WHAT TO DO => Find every line in the records below that holds the word "ΔSCF", and copy it out.
*** GIVEN RECORDS Section Begins ***
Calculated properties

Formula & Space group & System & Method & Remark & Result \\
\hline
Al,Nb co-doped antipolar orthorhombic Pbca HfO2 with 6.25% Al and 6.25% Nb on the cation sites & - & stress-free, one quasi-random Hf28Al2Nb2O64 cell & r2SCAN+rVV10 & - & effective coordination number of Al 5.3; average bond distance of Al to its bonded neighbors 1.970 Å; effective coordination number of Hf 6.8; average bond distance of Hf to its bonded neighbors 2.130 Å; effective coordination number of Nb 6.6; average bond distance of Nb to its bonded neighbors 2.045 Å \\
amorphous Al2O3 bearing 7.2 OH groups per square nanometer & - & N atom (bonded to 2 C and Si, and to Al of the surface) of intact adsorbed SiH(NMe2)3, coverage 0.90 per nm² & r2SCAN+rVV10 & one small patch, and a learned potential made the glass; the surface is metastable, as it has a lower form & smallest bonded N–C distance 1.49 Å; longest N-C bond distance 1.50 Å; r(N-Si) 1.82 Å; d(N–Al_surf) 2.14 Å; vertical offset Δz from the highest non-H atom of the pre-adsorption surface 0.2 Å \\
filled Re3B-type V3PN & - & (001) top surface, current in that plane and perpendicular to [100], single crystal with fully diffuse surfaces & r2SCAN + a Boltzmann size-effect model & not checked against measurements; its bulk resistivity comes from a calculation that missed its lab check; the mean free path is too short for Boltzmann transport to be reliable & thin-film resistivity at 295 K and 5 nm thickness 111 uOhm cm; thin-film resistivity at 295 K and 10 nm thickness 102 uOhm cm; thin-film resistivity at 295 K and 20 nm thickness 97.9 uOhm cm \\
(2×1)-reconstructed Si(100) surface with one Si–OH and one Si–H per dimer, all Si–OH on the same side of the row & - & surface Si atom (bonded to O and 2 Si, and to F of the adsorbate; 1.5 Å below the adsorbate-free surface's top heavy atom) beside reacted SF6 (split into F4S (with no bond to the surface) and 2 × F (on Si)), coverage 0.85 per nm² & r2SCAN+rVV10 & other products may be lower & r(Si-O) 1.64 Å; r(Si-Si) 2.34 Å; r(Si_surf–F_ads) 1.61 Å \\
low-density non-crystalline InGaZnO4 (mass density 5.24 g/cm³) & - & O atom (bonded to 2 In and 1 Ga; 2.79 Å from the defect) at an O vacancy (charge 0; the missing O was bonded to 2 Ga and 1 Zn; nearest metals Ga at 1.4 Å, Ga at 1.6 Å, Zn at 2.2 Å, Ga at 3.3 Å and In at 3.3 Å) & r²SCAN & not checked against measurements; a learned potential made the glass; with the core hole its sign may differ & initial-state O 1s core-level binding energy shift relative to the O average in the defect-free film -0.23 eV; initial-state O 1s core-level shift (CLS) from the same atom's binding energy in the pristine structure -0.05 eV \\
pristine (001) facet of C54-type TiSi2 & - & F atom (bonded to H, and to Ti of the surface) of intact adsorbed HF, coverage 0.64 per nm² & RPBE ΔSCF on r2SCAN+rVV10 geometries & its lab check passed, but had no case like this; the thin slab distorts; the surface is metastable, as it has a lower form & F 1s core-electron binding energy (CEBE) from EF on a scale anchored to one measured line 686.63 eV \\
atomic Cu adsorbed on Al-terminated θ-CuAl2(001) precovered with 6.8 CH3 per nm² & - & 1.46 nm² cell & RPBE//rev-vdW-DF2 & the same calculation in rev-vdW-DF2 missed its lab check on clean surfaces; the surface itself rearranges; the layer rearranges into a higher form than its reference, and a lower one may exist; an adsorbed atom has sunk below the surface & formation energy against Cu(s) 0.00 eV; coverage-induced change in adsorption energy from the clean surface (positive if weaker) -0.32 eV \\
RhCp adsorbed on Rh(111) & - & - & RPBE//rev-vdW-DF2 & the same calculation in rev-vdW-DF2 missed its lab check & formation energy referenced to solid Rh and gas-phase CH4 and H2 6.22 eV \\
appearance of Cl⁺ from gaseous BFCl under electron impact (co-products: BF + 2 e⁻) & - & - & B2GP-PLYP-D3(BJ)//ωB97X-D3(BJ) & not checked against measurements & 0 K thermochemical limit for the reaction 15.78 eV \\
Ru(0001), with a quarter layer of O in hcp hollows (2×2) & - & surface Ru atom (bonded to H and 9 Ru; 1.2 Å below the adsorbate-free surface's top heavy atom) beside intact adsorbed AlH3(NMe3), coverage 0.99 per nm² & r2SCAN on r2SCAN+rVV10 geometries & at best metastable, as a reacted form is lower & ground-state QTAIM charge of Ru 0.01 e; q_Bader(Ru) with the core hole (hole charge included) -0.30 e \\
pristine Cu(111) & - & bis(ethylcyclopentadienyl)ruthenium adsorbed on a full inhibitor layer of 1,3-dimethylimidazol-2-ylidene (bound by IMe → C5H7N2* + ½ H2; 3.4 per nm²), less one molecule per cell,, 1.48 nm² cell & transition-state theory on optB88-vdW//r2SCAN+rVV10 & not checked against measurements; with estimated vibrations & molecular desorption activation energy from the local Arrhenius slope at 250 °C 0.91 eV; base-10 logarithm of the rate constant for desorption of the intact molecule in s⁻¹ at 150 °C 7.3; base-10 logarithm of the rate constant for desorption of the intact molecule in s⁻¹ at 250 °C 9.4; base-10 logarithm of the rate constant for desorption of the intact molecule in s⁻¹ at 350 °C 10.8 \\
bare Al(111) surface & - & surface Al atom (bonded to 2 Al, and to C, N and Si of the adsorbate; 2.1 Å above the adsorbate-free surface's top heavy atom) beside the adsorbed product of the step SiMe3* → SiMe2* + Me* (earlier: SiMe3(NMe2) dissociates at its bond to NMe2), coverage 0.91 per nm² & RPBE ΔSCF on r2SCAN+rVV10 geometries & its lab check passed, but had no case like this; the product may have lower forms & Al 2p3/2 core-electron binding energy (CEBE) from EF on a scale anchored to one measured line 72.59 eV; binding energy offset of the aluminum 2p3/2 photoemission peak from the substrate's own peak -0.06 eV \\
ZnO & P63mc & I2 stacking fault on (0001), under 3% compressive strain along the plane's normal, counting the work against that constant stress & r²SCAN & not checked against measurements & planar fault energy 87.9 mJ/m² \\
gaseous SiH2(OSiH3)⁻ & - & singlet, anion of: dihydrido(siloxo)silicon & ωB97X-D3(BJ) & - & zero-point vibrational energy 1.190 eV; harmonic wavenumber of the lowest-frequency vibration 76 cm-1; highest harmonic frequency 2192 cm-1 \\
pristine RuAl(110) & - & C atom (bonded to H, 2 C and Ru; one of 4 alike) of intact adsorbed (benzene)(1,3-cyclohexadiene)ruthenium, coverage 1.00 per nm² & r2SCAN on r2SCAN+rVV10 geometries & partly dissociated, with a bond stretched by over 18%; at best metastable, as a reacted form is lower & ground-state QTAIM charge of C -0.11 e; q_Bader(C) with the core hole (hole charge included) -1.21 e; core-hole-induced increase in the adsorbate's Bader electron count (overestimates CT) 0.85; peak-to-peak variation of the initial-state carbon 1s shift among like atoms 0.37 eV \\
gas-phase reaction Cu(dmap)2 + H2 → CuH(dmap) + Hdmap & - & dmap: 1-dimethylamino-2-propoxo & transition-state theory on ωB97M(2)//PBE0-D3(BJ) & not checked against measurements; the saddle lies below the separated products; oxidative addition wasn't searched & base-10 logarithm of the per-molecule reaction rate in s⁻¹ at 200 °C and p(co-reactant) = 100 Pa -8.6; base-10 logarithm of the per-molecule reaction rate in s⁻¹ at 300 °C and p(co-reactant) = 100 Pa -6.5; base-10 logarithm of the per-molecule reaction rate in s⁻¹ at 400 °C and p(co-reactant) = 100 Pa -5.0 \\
*** GIVEN RECORDS Section Ends ***
RESPONSE AREA =>
pristine (001) facet of C54-type TiSi2 & - & F atom (bonded to H, and to Ti of the surface) of intact adsorbed HF, coverage 0.64 per nm² & RPBE ΔSCF on r2SCAN+rVV10 geometries & its lab check passed, but had no case like this; the thin slab distorts; the surface is metastable, as it has a lower form & F 1s core-electron binding energy (CEBE) from EF on a scale anchored to one measured line 686.63 eV \\
bare Al(111) surface & - & surface Al atom (bonded to 2 Al, and to C, N and Si of the adsorbate; 2.1 Å above the adsorbate-free surface's top heavy atom) beside the adsorbed product of the step SiMe3* → SiMe2* + Me* (earlier: SiMe3(NMe2) dissociates at its bond to NMe2), coverage 0.91 per nm² & RPBE ΔSCF on r2SCAN+rVV10 geometries & its lab check passed, but had no case like this; the product may have lower forms & Al 2p3/2 core-electron binding energy (CEBE) from EF on a scale anchored to one measured line 72.59 eV; binding energy offset of the aluminum 2p3/2 photoemission peak from the substrate's own peak -0.06 eV \\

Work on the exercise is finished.